* [Exercise objective] Would you output all the entries below without altering a word?

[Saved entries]
★ ★ ★ ★ ★ ★ ★

Computed values

monoclinic AgMg$_{11}$La (space group C2/m) was studied in r²SCAN, where its elastic constant (C46) equals 0.2 GPa.
Within r²SCAN, monoclinic ZnMg$_{3}$Y (space group P2$_{1}$/m) is found to have an elastic constant (C46) of -3.8 GPa.
Within r²SCAN, Y6ScIn (space group P4/mmm) is found to have an elastic constant (C11) of 69.8 GPa, an elastic constant (C12) of 33.6 GPa, an elastic constant (C13) of 34.0 GPa, an elastic constant (C33) of 70.4 GPa, an elastic constant (C44) of 36.8 GPa and an elastic constant (C66) of 31.1 GPa.
Within r²SCAN, monoclinic VFe$_{2}$Te$_{4}$ (space group C2/m) is found to have an elastic constant (C46) of 12.7 GPa.
Within r²SCAN, monoclinic Ir$_{3}$Rh$_{4}$Fe$_{2}$ (space group C2/m) is found to have an elastic constant (C46) of 2.2 GPa.
NaLiSi2O5·2H2O (space group C2/c) was studied in r²SCAN, where its elastic constant (C46) equals -12.7 GPa.
Within r²SCAN, orthorhombic Ti$_{5}$Te (space group Cmmm) is found to have an elastic constant (C44) of 69.1 GPa, an elastic constant (C55) of 106 GPa and an elastic constant (C66) of 51.7 GPa.
CsCaVO4 (space group P21/m) was studied in r²SCAN (remark: elastically unstable), where its elastic constant (C11) equals 87.8 GPa, its elastic constant (C12) equals 12.9 GPa, its elastic constant (C13) equals 18.7 GPa, its elastic constant (C22) equals 49.3 GPa, its elastic constant (C23) equals 15.9 GPa and its elastic constant (C33) equals 58.7 GPa.
Within r²SCAN, rhombohedral Ir$_{3}$Se$_{8}$ (space group R$\bar{3}$) is found to have an elastic constant (C11) of 175 GPa, an elastic constant (C12) of 50.9 GPa, an elastic constant (C13) of 66.5 GPa, an elastic constant (C33) of 150 GPa, an elastic constant (C44) of 81.1 GPa and an elastic constant (C14) of 17.0 GPa.
triclinic WSb$_{2}$O$_{6}$ (space group P$\bar{1}$) was studied in r²SCAN, where its elastic constant (C11) equals 97.7 GPa, its elastic constant (C12) equals 39.1 GPa, its elastic constant (C13) equals 21.9 GPa, its elastic constant (C22) equals 93.0 GPa, its elastic constant (C23) equals 27.5 GPa and its elastic constant (C33) equals 126 GPa.
Within r²SCAN, orthorhombic Cu$_{2}$Er$_{2}$O$_{5}$ (space group Pna2$_{1}$) is found to have an elastic constant (C44) of 52.7 GPa, an elastic constant (C55) of 75.9 GPa and an elastic constant (C66) of 35.8 GPa.
tetragonal Ba$_{4}$OF$_{6}$ (space group P4$_{2}$/nmc) was studied in r²SCAN, where its elastic constant (C11) equals 84.0 GPa, its elastic constant (C12) equals 39.7 GPa, its elastic constant (C13) equals 45.5 GPa, its elastic constant (C33) equals 80.2 GPa, its elastic constant (C44) equals 23.6 GPa and its elastic constant (C66) equals 18.4 GPa.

★ ★ ★ ★ ★ ★ ★

* [Solution below]
Computed values

monoclinic AgMg$_{11}$La (space group C2/m) was studied in r²SCAN, where its elastic constant (C46) equals 0.2 GPa.
Within r²SCAN, monoclinic ZnMg$_{3}$Y (space group P2$_{1}$/m) is found to have an elastic constant (C46) of -3.8 GPa.
Within r²SCAN, Y6ScIn (space group P4/mmm) is found to have an elastic constant (C11) of 69.8 GPa, an elastic constant (C12) of 33.6 GPa, an elastic constant (C13) of 34.0 GPa, an elastic constant (C33) of 70.4 GPa, an elastic constant (C44) of 36.8 GPa and an elastic constant (C66) of 31.1 GPa.
Within r²SCAN, monoclinic VFe$_{2}$Te$_{4}$ (space group C2/m) is found to have an elastic constant (C46) of 12.7 GPa.
Within r²SCAN, monoclinic Ir$_{3}$Rh$_{4}$Fe$_{2}$ (space group C2/m) is found to have an elastic constant (C46) of 2.2 GPa.
NaLiSi2O5·2H2O (space group C2/c) was studied in r²SCAN, where its elastic constant (C46) equals -12.7 GPa.
Within r²SCAN, orthorhombic Ti$_{5}$Te (space group Cmmm) is found to have an elastic constant (C44) of 69.1 GPa, an elastic constant (C55) of 106 GPa and an elastic constant (C66) of 51.7 GPa.
CsCaVO4 (space group P21/m) was studied in r²SCAN (remark: elastically unstable), where its elastic constant (C11) equals 87.8 GPa, its elastic constant (C12) equals 12.9 GPa, its elastic constant (C13) equals 18.7 GPa, its elastic constant (C22) equals 49.3 GPa, its elastic constant (C23) equals 15.9 GPa and its elastic constant (C33) equals 58.7 GPa.
Within r²SCAN, rhombohedral Ir$_{3}$Se$_{8}$ (space group R$\bar{3}$) is found to have an elastic constant (C11) of 175 GPa, an elastic constant (C12) of 50.9 GPa, an elastic constant (C13) of 66.5 GPa, an elastic constant (C33) of 150 GPa, an elastic constant (C44) of 81.1 GPa and an elastic constant (C14) of 17.0 GPa.
triclinic WSb$_{2}$O$_{6}$ (space group P$\bar{1}$) was studied in r²SCAN, where its elastic constant (C11) equals 97.7 GPa, its elastic constant (C12) equals 39.1 GPa, its elastic constant (C13) equals 21.9 GPa, its elastic constant (C22) equals 93.0 GPa, its elastic constant (C23) equals 27.5 GPa and its elastic constant (C33) equals 126 GPa.
Within r²SCAN, orthorhombic Cu$_{2}$Er$_{2}$O$_{5}$ (space group Pna2$_{1}$) is found to have an elastic constant (C44) of 52.7 GPa, an elastic constant (C55) of 75.9 GPa and an elastic constant (C66) of 35.8 GPa.
tetragonal Ba$_{4}$OF$_{6}$ (space group P4$_{2}$/nmc) was studied in r²SCAN, where its elastic constant (C11) equals 84.0 GPa, its elastic constant (C12) equals 39.7 GPa, its elastic constant (C13) equals 45.5 GPa, its elastic constant (C33) equals 80.2 GPa, its elastic constant (C44) equals 23.6 GPa and its elastic constant (C66) equals 18.4 GPa.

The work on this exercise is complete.